What you need to do: Find the lines in the listing below that have the word "lowest" and give their count, nothing else.

Records to process:

______________________________

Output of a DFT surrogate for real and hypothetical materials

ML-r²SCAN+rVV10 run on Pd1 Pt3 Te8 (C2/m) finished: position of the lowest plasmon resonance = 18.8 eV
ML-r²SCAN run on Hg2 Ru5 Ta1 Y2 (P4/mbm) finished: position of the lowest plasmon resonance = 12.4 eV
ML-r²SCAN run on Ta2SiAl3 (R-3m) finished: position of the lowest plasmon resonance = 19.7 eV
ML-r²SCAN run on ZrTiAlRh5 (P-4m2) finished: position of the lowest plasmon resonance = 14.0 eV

______________________________

Solution to the exercise: 4